Exactly reproduce the data from its first line through the line with "B0.8Hf0.2O1.37N0.15–germanium interface &", leaving out every line after it.

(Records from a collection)
================================
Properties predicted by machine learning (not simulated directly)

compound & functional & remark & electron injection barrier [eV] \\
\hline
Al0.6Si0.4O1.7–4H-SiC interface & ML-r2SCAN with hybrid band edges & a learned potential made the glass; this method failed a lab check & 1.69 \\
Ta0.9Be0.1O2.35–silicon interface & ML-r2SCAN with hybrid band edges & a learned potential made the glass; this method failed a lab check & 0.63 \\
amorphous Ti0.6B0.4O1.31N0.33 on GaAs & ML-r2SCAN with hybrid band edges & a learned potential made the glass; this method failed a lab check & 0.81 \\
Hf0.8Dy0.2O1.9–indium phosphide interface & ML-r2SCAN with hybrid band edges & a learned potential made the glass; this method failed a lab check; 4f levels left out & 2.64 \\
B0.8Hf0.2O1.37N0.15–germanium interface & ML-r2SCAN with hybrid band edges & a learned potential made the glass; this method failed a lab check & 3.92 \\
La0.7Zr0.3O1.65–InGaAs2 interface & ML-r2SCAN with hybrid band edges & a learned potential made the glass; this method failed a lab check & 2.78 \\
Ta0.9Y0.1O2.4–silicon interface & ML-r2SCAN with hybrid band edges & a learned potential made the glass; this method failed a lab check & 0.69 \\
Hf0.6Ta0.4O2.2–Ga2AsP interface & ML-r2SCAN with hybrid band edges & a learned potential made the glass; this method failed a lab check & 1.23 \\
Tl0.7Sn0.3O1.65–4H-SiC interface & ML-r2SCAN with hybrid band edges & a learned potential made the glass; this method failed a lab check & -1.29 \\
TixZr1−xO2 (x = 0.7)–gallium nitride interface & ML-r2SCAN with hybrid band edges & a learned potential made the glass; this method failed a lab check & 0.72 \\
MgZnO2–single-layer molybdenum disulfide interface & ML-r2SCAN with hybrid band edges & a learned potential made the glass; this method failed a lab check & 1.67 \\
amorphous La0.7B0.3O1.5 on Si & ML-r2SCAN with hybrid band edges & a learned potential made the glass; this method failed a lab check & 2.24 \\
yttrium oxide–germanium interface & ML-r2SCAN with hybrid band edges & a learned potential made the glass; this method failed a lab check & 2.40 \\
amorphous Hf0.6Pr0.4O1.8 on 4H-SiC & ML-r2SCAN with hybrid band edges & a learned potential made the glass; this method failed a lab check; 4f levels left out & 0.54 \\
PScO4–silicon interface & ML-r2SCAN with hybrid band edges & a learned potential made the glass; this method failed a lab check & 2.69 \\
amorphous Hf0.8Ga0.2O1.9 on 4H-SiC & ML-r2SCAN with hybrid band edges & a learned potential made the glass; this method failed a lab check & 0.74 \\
================================
*Result of the exercise:*
Properties predicted by machine learning (not simulated directly)

compound & functional & remark & electron injection barrier [eV] \\
\hline
Al0.6Si0.4O1.7–4H-SiC interface & ML-r2SCAN with hybrid band edges & a learned potential made the glass; this method failed a lab check & 1.69 \\
Ta0.9Be0.1O2.35–silicon interface & ML-r2SCAN with hybrid band edges & a learned potential made the glass; this method failed a lab check & 0.63 \\
amorphous Ti0.6B0.4O1.31N0.33 on GaAs & ML-r2SCAN with hybrid band edges & a learned potential made the glass; this method failed a lab check & 0.81 \\
Hf0.8Dy0.2O1.9–indium phosphide interface & ML-r2SCAN with hybrid band edges & a learned potential made the glass; this method failed a lab check; 4f levels left out & 2.64 \\
B0.8Hf0.2O1.37N0.15–germanium interface & ML-r2SCAN with hybrid band edges & a learned potential made the glass; this method failed a lab check & 3.92 \\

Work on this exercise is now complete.